[DESCRIPTION OF THE TASK]:
Report only how many lines in the material contain "from".
Top of EXERCISE MATERIALS
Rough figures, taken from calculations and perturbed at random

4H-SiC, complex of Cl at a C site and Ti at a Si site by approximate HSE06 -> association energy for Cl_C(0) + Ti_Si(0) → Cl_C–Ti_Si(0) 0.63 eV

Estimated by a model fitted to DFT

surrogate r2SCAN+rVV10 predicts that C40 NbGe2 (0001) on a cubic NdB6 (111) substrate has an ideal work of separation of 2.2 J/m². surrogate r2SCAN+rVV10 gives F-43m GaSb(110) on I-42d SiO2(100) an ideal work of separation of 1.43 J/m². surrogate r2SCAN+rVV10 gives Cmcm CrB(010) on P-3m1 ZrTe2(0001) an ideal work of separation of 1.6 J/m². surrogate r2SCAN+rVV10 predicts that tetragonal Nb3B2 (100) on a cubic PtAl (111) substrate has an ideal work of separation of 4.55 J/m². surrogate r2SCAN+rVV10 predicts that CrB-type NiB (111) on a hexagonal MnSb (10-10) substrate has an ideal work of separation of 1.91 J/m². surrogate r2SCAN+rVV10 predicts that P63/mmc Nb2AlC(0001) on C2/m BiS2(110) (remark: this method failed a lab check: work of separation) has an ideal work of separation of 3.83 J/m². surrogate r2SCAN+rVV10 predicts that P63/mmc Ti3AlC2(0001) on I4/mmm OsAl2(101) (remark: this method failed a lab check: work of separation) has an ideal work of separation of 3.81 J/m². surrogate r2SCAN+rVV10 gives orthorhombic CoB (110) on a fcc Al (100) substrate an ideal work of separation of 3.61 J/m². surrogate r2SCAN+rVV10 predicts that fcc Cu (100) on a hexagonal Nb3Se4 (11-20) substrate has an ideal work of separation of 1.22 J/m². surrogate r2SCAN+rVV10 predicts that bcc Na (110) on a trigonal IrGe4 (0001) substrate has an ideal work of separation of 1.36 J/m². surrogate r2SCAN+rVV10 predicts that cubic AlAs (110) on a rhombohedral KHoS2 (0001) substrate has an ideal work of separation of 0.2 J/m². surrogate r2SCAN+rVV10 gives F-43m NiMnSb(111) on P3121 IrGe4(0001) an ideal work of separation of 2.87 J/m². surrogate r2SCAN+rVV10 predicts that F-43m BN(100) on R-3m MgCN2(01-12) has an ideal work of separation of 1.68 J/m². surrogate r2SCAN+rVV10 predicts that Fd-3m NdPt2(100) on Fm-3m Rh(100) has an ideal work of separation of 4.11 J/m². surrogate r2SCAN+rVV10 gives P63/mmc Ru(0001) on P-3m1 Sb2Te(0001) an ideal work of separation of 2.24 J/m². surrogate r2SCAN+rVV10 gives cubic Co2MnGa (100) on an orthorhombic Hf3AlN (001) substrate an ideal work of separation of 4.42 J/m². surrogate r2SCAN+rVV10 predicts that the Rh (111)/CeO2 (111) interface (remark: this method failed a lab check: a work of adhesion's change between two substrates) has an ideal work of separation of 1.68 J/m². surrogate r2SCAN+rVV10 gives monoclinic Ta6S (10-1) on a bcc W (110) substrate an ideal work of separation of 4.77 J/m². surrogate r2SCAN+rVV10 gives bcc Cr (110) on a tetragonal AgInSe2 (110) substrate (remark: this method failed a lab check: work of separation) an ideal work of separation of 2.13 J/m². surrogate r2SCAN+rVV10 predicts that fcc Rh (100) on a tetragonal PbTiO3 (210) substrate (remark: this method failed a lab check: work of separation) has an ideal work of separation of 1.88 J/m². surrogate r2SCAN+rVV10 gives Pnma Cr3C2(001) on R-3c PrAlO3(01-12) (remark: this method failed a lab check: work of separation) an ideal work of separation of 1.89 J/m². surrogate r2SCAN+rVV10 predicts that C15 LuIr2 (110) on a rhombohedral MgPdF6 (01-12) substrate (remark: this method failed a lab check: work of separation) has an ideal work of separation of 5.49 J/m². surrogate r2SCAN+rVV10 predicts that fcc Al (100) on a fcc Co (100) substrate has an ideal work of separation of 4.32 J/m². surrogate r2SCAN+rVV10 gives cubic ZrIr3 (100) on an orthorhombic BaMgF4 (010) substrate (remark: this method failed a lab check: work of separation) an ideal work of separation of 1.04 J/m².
Bottom of EXERCISE MATERIALS
Top of EXERCISE MATERIALS
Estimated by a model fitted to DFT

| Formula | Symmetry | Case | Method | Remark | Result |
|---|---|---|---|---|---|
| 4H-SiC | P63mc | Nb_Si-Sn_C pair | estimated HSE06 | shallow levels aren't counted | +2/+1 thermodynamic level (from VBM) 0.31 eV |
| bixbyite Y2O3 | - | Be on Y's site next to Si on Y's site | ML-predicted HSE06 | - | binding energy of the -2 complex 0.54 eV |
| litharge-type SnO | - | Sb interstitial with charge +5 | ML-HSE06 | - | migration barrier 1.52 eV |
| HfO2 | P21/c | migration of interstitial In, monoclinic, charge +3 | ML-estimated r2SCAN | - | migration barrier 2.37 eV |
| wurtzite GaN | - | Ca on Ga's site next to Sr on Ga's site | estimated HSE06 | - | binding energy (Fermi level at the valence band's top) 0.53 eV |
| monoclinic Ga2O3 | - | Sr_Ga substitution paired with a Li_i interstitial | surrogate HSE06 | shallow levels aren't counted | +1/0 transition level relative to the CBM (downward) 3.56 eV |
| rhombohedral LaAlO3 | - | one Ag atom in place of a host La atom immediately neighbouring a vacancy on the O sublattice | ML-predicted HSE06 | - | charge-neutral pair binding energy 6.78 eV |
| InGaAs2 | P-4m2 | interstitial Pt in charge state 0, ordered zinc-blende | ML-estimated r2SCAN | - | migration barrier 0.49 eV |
Bottom of EXERCISE MATERIALS
[RESPONSE FOR THIS EXERCISE]:
2